Work request -
Among the lines below, return each one that contains the word "middle".
··· Records supplied ···
When the short-circuited Mo(110)/Pca2_1-Hf₀.₅Zr₀.₅O₂(001)/Mo(110) heterostructure (8 cation planes thick, ordered alloy, bcc Mo strained to fit the film, abrupt single-domain model, polarization counted from cubic fluorite, with Ti in place of all the outermost cations at its top interface, polarized away from the top interface) is calculated with r2SCAN+rVV10 (remark: not checked against measurements), the out-of-plane zero-field polarization of the structure in the film's middle (counted from cubic fluorite) is 57.7 μC/cm², the electric displacement field in the film's middle is 58.3 μC/cm², the out-of-plane strain in the film's middle (relative to the bulk at the same in-plane lattice) is -0.1 % and the mean out-of-plane polar cation-anion offset in the bulk is 0.29 Å.
When a shorted capacitor of tetragonal (P4mm) BaTiO3 (001) between RuO2-ended SrRuO3(001) electrodes (17 cation planes thick, ending in BaO, cubic perovskite SrRuO3 strained to fit the film, abrupt single-domain model, with Ca in place of all the outermost cations at its top interface, polarized away from the top interface) is calculated with r2SCAN+rVV10 (remark: not checked against measurements; a band edge is near the Fermi level in r2SCAN+rVV10, so carriers may spill into the film), the out-of-plane zero-field polarization of the structure in the film's middle is 22.2 μC/cm².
Simulation summary

Q: What does PBE0 give for Ga3AlSb2As2 (Pm) (remark: doubtful: it includes the strain energy of another functional's geometry)?
A: The E_mix (ref. Ga₃AlAs₄ and Ga₃AlSb₄, both Pm) is 24.02 meV/atom.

- bulk NiCl2 crystal (R-3m), etch reaction NiCl2(s) + 2 NMe3(g) → NiCl2(NMe3)2(g): rev-vdW-DF2//r2SCAN+rVV10 (remark: only r2SCAN+rVV10 has a lab check's verdict) net reaction energy per atom removed -0.11 eV
- the reaction AlCpCl* → AlCl* + (Cp)* on Al/Ir-terminated IrAl(110): RPBE//rev-vdW-DF2 (remark: this method puts whole depositions too far uphill) reaction energy for separately adsorbed reactants and products 0.05 eV
- zincblende gallium arsenide, Mo_Ga center: DD-RSH-CAM nearest-neighbor Mo-As distance (charge state +1) 2.46 Å, off-center displacement of Mo (charge state +1) 0.11 Å, nearest-neighbor Mo-As distance (charge state 0) 2.47 Å, off-center displacement of Mo (charge state 0) 0.07 Å, nearest-neighbor Mo-As distance (charge state -1) 2.40 Å, off-center displacement of Mo (charge state -1) 0.01 Å
- AlMeCl2 adsorbed on bare Rh(111), intact molecule, surface coverage 1.01 nm^-2: r2SCAN+rVV10 sum of the net atomic Bader charges over the adsorbate 0.47 e, Δφ upon adsorption 0.17 eV
- reaction Me-amd* + O* → CH3NC(CH2)NCH3* + OH* on Ru(10-11), Me-amd: N,N'-dimethylacetamidinate: rev-vdW-DF2 (remark: not checked against measurements) reaction energy for separately adsorbed reactants and products 0.41 eV
- NbAs (niobium arsenide) (I41md, #109), free-standing wire, 0.96 nm across and running along [110],, 20-atom Nb10As10 repeat unit: RPBE on rescaled r2SCAN geometries (remark: not checked against measurements; partly reconstructed from the ideal cut) excess energy with respect to bulk at 0 K 0.697 eV per atom, excess energy normalized by the nominal surface area at 0 K 1.49 J m⁻²
- SiO2 in non-crystalline form, reaction Si-O + H2S → Si-SH + H-O of one molecule with one Si-O bond, final state, one representative site with initial d(Si–O) = 1.62 Å and ∠Si–O–Si = 142°, attacked Si neighbors 4 O, leaving O neighbors 2 Si: r2SCAN+rVV10 (remark: a learned potential made the glass) Si(attacked)–O(leaving) distance 2.54 Å, r(Si_attacked–S_molecule) 2.14 Å, S(molecule)–H(transferred) distance 3.34 Å, O···H distance (leaving atom to transferred atom) 0.97 Å
- bare molybdenum(110), reaction MoOCl4 → MoOCl3* + Cl* at a full inhibitor layer of trimethoxy(propyl)silane (bound by Si(nPr)(OMe)3 → SiC5H13O2* + CH2O* + ½ H2; 2.0 per nm²), 1.54 nm² supercell, gas pressure 10 Pa: transition-state theory on rev-vdW-DF2//r2SCAN+rVV10 (remark: not checked against measurements; an unconfirmed saddle; the inhibitors move aside, over an unknown barrier; with estimated vibrations) Arrhenius activation energy at 400 °C, relative to the adsorbed state 0.20 eV, log10 of the forward rate constant from the adsorbed state (s⁻¹) at 400 °C 11.7, decadic logarithm of the reverse reaction rate constant, k in s⁻¹, at 400 °C 12.1, log10 of the one-way (forward) rate per site in s⁻¹ at 400 °C, with no reverse reaction 4.1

Simulation summary

HgCd4Te5 (space group I-4) | r²SCAN | bulk modulus B 40 GPa
o'-O5P2 (space group Pnma) | r2SCAN+rVV10 | theoretical density 2.98 g/cm³ | decomposition energy (negative if stable) -256 meV atom⁻¹ | atomisation energy per atom 5.21 eV/atom [measured: density 2720 kg/m³ (layer form); P4O10 (phase not stated): cohesive energy 6734.3 kJ/mol (298 K)]
Zr5O2N5 (space group C2/m), interstitial S | r²SCAN (remark: with one N atom pushed out of its site) | ΔV on adding one S atom 15.9 Å³
hexagonal BFeNb (space group P-62m), (20-21) facet | r²SCAN | surface energy σ 3.16 J/m^2
cubic Cd3MgTe4 (space group P-43m) | r2SCAN+rVV10 | theoretical density 5.27 g/cm³ | decomposition energy (negative if stable) 2 meV atom⁻¹ | atomisation energy per atom 2.61 eV/atom
La12Ni6Ga (space group Im-3), (110) surface, no spin | r²SCAN (remark: perhaps lowered by a distortion) | surface energy σ 0.82 J/m^2
trigonal Al36CP36 (space group P3m1), spin-paired calculation | r²SCAN | computed band gap 0.00 eV
tetragonal Mo4Si3V (space group I4/mcm), (100) facet | r²SCAN | surface energy σ 2.49 J/m^2
tetragonal In2S2Te (space group I41md) | the study of doping limits (r2SCAN+rVV10, against HSE06's band edges) | p-type Fermi-level pinning energy above the valence-band maximum 0.47 eV
Th3Ni3As4 (space group I-43d) | r²SCAN | bulk modulus B 128 GPa
trigonal MoNi15Si24 (space group P3m1), (20-21) facet, spin-paired calculation | r²SCAN | surface energy σ 1.64 J/m^2
hexagonal Ag5Ca3 (space group P-62m), (0001) facet | r²SCAN | surface energy σ 0.82 J/m^2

First-principles data

M06-SX run on C32H16O6 (#14), 3 GPa finished: calculated smallest direct gap = 1.658 eV
HSEsol run on NaLuSe2 (R-3m) finished: calculated smallest direct gap = 3.845 eV
vdW-DF run on Al2CuAgS4 (#121), (001) plane strained biaxially by +1.5% finished: calculated smallest direct gap = 1.635 eV
M06-SX run on Sr2CaPBi (P4/mmm) finished: calculated smallest direct gap = 0.230 eV
HSEsol run on Bi2CdSrRb2 (#115) finished: calculated smallest direct gap = 0.537 eV
GGA-PBEsol run on chalcopyrite GaCuTe2 finished: calculated smallest direct gap = 0.350 eV; vs expt.: band gap 1.2 eV (chalcopyrite, 300 K)
HSE06 run on Ti2YLiO6 (#146), under uniaxial strain of +1% in the [11-20] direction finished: calculated smallest direct gap = 4.836 eV, energy relative to the unstrained cell = 0.359 meV/atom, uniaxial stress, positive in tension = 1.225 GPa
r²SCAN run on Cd3STe2 (#44), in the Hg3STe2 lattice finished: calculated smallest direct gap = 0.946 eV
HSEsol run on TiZr2S2Se4 (#156), (0001) plane strained biaxially by -1% finished: calculated smallest direct gap = 0.724 eV
HLE16 run on BaNiF6 (R-3m) finished: calculated smallest direct gap = 1.371 eV
HSE06 run on scheelite ZrGeO4, (001)-plane biaxial strain: -1.5%, cell clamped out of plane finished: calculated smallest direct gap = 6.263 eV, energy relative to the unstrained cell = 9.704 meV/atom, mean in-plane stress, positive in tension = -9.822 GPa
rSCAN run on SnS (P21/m), +2% biaxial strain in the (001) plane, other dimensions held finished: calculated smallest direct gap = 1.090 eV; vs expt.: unstrained SnS (orthorhombic, Pnma): smallest direct gap 1.3 eV (bulk)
···
The completed task -
When the short-circuited Mo(110)/Pca2_1-Hf₀.₅Zr₀.₅O₂(001)/Mo(110) heterostructure (8 cation planes thick, ordered alloy, bcc Mo strained to fit the film, abrupt single-domain model, polarization counted from cubic fluorite, with Ti in place of all the outermost cations at its top interface, polarized away from the top interface) is calculated with r2SCAN+rVV10 (remark: not checked against measurements), the out-of-plane zero-field polarization of the structure in the film's middle (counted from cubic fluorite) is 57.7 μC/cm², the electric displacement field in the film's middle is 58.3 μC/cm², the out-of-plane strain in the film's middle (relative to the bulk at the same in-plane lattice) is -0.1 % and the mean out-of-plane polar cation-anion offset in the bulk is 0.29 Å.
When a shorted capacitor of tetragonal (P4mm) BaTiO3 (001) between RuO2-ended SrRuO3(001) electrodes (17 cation planes thick, ending in BaO, cubic perovskite SrRuO3 strained to fit the film, abrupt single-domain model, with Ca in place of all the outermost cations at its top interface, polarized away from the top interface) is calculated with r2SCAN+rVV10 (remark: not checked against measurements; a band edge is near the Fermi level in r2SCAN+rVV10, so carriers may spill into the film), the out-of-plane zero-field polarization of the structure in the film's middle is 22.2 μC/cm².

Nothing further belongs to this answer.